## Exercise objective
Starting at the line that holds "The (100) surface of SO2F2" and stopping at the line that holds "In2SSe [No. 156], two-dimensional", restate the records below word for word, with both of those lines included.

##########

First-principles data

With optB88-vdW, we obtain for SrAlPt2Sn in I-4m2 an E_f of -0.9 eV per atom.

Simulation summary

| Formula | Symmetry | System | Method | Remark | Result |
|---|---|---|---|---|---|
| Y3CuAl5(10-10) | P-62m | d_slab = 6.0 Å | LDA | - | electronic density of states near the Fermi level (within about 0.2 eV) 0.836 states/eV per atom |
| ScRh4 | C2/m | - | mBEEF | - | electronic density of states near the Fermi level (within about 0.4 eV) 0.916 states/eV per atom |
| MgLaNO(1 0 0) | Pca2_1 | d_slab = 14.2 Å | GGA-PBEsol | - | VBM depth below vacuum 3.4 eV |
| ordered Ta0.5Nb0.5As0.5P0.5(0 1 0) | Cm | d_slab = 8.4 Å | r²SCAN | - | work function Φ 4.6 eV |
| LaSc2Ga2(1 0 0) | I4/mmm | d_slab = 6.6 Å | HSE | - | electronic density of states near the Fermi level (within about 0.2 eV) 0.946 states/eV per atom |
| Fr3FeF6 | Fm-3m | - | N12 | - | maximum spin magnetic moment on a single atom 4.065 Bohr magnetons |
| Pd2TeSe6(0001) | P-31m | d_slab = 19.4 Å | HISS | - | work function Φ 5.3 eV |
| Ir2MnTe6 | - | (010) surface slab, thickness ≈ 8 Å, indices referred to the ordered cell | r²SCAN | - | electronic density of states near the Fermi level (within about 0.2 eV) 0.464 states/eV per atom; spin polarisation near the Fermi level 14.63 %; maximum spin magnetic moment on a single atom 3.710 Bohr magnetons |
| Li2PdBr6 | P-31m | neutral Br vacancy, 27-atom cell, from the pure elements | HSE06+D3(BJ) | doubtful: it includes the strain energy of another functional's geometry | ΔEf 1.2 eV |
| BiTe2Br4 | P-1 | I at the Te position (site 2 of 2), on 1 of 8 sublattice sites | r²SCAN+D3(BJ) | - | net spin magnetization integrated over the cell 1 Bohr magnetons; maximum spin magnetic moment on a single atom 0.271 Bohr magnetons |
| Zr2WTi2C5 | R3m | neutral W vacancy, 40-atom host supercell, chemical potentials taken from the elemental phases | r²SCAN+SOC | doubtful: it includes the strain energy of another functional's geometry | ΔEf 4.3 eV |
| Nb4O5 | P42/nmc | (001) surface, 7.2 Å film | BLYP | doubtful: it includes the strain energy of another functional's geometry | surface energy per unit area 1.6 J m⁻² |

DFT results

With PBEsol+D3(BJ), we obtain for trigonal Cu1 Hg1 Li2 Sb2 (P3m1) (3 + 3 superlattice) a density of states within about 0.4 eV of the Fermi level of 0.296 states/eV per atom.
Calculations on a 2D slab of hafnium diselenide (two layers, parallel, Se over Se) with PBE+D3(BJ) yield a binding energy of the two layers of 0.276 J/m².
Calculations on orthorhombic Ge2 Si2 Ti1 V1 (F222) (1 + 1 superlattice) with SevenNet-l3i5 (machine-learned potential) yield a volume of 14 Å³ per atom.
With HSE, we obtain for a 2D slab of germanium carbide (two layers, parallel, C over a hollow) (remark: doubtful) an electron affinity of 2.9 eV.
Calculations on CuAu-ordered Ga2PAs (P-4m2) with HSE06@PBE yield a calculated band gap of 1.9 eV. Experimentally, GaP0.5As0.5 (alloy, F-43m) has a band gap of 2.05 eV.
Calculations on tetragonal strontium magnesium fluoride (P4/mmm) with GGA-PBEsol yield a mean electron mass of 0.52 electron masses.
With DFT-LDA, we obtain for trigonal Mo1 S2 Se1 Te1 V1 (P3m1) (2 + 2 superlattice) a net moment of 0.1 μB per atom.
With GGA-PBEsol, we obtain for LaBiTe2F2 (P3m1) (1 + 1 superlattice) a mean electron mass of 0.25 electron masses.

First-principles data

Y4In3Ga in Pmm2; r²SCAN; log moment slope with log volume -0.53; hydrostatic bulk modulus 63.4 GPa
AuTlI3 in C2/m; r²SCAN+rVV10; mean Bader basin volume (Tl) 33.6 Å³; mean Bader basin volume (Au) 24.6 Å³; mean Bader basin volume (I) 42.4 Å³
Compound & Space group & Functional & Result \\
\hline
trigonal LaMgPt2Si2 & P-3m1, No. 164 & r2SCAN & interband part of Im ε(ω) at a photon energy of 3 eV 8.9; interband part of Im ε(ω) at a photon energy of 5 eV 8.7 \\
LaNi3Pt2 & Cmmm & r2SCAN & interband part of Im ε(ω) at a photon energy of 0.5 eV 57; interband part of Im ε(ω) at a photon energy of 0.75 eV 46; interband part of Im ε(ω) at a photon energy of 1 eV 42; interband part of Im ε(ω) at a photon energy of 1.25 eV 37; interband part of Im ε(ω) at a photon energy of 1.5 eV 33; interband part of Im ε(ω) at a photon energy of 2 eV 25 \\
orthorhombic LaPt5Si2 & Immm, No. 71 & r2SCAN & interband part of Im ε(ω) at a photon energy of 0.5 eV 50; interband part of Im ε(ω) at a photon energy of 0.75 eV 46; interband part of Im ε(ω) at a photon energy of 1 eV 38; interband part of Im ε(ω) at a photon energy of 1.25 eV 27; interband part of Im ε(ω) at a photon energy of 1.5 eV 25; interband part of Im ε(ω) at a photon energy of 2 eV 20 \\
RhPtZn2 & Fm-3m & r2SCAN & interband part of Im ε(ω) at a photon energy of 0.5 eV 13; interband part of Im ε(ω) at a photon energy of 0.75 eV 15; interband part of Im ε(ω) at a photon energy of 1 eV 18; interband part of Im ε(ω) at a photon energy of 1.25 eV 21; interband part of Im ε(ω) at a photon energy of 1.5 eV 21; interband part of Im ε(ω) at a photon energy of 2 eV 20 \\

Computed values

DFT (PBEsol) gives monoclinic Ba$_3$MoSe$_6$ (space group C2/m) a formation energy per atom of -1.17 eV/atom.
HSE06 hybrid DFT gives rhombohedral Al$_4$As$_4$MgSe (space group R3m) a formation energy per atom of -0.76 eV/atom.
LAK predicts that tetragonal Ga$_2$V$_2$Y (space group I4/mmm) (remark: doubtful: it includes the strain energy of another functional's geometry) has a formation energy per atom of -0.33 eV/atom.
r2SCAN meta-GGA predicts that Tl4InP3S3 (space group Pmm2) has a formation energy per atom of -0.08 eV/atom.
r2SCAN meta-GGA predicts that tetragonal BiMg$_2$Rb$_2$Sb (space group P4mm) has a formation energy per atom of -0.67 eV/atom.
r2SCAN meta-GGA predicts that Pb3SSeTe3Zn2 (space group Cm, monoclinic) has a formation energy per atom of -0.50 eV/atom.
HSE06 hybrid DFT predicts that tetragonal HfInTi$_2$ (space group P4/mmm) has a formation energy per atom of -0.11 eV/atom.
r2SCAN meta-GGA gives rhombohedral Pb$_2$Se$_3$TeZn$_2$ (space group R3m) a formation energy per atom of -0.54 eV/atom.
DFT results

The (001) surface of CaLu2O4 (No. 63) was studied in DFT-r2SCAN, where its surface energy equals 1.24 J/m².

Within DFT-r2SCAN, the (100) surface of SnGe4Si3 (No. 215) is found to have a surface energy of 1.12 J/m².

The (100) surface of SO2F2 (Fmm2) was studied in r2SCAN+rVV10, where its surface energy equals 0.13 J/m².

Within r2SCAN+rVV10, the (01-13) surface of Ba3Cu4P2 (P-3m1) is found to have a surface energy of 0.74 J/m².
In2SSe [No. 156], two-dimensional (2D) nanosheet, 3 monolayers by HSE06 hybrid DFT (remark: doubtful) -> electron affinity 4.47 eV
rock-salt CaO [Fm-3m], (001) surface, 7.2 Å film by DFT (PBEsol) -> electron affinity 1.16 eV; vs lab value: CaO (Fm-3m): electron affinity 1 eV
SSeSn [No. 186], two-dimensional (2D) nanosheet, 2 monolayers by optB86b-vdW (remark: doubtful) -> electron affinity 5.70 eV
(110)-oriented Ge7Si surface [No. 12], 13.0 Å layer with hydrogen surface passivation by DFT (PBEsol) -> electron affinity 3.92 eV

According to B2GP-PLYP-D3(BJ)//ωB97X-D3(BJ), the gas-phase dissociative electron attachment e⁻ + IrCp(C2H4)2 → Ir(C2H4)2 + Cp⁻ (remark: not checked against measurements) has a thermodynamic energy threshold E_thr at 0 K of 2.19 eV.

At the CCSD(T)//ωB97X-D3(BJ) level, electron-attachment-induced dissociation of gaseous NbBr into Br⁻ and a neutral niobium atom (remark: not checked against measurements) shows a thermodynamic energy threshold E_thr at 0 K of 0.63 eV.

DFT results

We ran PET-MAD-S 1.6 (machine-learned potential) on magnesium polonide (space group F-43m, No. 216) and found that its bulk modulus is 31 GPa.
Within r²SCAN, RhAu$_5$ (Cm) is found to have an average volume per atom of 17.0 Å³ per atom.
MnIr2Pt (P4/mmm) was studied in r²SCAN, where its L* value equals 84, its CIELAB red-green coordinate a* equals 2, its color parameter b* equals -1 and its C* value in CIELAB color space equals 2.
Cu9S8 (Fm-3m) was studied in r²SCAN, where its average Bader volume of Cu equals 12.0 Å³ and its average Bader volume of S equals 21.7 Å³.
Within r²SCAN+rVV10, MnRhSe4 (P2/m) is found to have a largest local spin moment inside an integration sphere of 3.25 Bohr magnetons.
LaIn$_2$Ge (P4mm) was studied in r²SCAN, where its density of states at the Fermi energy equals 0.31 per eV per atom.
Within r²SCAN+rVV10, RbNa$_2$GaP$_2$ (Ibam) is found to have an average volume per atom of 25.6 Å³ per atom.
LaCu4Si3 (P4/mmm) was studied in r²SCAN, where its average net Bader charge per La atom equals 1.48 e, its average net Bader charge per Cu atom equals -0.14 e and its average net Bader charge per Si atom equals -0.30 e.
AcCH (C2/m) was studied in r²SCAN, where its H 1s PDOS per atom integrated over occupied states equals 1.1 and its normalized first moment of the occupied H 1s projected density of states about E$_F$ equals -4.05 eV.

##########

## Finished task
The (100) surface of SO2F2 (Fmm2) was studied in r2SCAN+rVV10, where its surface energy equals 0.13 J/m².

Within r2SCAN+rVV10, the (01-13) surface of Ba3Cu4P2 (P-3m1) is found to have a surface energy of 0.74 J/m².
In2SSe [No. 156], two-dimensional (2D) nanosheet, 3 monolayers by HSE06 hybrid DFT (remark: doubtful) -> electron affinity 4.47 eV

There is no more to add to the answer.